→ Description of the task: Extract precisely the lines of the entries below, from the first line through the line containing "CoSi4Ni4 | 140".

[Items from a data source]
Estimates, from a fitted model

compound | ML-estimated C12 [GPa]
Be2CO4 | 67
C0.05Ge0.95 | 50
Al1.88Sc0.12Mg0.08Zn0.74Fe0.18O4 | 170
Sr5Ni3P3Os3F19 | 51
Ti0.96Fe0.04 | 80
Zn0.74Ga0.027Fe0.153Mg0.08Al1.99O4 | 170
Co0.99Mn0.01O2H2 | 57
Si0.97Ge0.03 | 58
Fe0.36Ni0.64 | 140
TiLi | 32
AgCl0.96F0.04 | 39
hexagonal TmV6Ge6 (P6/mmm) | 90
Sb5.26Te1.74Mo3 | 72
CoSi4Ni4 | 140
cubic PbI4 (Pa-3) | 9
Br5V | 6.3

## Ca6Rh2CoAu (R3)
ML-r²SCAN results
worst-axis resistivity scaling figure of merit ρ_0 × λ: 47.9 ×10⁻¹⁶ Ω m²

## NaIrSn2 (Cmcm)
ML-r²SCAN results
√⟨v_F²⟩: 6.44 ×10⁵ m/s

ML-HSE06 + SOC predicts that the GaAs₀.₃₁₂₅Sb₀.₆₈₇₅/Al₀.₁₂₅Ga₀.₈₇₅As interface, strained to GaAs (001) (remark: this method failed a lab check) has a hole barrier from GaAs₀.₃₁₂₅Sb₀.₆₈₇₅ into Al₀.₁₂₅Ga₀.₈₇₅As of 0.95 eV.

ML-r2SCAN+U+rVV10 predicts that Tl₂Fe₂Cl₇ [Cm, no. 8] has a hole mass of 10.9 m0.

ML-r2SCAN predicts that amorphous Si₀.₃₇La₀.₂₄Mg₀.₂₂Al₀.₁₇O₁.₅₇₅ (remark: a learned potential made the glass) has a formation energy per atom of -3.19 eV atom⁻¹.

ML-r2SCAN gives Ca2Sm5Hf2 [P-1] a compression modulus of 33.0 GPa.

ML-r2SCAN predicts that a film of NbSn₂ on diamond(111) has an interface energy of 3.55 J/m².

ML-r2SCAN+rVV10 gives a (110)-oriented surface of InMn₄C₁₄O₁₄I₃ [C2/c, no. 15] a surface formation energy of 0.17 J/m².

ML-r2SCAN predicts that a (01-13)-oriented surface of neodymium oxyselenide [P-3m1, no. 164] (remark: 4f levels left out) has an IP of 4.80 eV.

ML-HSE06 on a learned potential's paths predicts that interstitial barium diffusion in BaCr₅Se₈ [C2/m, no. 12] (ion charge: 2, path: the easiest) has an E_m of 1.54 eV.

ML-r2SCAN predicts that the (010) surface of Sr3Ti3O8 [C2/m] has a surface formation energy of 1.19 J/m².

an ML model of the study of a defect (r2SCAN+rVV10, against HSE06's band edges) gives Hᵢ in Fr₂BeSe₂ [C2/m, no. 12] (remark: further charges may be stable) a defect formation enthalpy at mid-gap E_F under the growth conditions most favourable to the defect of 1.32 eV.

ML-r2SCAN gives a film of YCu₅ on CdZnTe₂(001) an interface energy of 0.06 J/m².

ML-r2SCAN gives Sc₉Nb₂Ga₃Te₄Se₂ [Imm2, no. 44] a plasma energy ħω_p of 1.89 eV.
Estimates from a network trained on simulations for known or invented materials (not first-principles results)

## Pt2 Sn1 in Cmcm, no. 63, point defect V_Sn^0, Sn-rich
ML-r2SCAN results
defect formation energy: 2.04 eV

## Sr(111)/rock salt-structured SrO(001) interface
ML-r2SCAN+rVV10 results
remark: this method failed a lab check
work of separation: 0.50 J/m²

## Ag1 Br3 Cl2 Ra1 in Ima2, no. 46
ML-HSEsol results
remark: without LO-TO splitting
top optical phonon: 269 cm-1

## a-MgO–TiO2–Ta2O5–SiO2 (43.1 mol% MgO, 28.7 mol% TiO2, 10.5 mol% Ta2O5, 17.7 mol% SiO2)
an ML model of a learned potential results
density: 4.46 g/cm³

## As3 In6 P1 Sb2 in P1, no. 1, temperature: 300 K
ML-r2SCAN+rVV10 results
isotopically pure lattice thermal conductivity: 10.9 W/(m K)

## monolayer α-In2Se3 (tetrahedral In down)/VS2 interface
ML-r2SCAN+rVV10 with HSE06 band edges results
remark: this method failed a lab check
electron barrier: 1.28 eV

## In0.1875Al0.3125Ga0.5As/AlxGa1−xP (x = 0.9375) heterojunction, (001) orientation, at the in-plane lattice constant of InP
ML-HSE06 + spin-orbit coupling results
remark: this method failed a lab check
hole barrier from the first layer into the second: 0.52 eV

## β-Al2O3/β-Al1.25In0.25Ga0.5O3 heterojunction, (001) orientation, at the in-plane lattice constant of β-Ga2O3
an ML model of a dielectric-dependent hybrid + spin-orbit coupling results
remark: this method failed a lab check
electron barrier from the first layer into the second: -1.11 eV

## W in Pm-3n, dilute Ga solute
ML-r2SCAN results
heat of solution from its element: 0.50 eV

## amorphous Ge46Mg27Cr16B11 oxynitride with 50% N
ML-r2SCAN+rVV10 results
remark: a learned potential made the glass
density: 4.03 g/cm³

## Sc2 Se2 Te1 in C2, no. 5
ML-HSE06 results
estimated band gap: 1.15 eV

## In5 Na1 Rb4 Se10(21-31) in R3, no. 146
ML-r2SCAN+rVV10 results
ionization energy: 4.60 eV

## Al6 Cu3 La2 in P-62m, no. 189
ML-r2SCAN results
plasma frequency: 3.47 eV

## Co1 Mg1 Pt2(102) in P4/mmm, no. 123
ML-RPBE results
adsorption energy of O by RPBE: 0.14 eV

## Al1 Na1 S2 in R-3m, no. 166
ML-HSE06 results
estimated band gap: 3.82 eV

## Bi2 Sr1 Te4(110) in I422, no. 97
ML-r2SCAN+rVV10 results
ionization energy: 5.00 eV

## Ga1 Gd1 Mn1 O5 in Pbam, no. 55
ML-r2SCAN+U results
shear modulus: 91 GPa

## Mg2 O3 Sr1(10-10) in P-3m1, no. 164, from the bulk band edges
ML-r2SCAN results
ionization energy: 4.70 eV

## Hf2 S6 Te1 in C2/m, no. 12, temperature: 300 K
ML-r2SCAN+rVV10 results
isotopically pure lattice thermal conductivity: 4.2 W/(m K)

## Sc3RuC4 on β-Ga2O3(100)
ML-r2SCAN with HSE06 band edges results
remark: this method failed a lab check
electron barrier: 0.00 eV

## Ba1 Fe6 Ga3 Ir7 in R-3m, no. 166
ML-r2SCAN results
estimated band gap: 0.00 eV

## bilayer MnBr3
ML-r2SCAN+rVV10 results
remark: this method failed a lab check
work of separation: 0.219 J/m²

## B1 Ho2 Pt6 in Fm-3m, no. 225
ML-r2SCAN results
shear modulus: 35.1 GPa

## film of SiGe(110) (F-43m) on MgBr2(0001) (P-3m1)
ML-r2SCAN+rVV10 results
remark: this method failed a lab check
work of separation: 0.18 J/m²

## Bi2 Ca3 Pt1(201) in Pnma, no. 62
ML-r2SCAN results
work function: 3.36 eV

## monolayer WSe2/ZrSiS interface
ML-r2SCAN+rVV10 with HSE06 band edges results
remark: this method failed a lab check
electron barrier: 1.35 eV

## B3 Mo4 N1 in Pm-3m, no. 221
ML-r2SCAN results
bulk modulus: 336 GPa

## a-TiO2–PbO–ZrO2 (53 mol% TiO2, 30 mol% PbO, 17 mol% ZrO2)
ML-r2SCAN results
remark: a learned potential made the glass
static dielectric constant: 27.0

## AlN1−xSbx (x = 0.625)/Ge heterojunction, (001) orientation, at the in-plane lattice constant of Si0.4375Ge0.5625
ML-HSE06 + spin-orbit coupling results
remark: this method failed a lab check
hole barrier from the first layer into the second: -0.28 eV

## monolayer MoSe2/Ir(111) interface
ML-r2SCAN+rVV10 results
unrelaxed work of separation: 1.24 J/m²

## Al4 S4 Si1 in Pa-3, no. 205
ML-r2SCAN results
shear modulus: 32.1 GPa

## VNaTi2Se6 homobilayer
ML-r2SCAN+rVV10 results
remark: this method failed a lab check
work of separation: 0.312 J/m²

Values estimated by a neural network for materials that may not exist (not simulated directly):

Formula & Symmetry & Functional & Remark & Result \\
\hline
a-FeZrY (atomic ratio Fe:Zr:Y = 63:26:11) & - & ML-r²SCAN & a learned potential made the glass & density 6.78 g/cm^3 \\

→ Answer area:
Estimates, from a fitted model

compound | ML-estimated C12 [GPa]
Be2CO4 | 67
C0.05Ge0.95 | 50
Al1.88Sc0.12Mg0.08Zn0.74Fe0.18O4 | 170
Sr5Ni3P3Os3F19 | 51
Ti0.96Fe0.04 | 80
Zn0.74Ga0.027Fe0.153Mg0.08Al1.99O4 | 170
Co0.99Mn0.01O2H2 | 57
Si0.97Ge0.03 | 58
Fe0.36Ni0.64 | 140
TiLi | 32
AgCl0.96F0.04 | 39
hexagonal TmV6Ge6 (P6/mmm) | 90
Sb5.26Te1.74Mo3 | 72
CoSi4Ni4 | 140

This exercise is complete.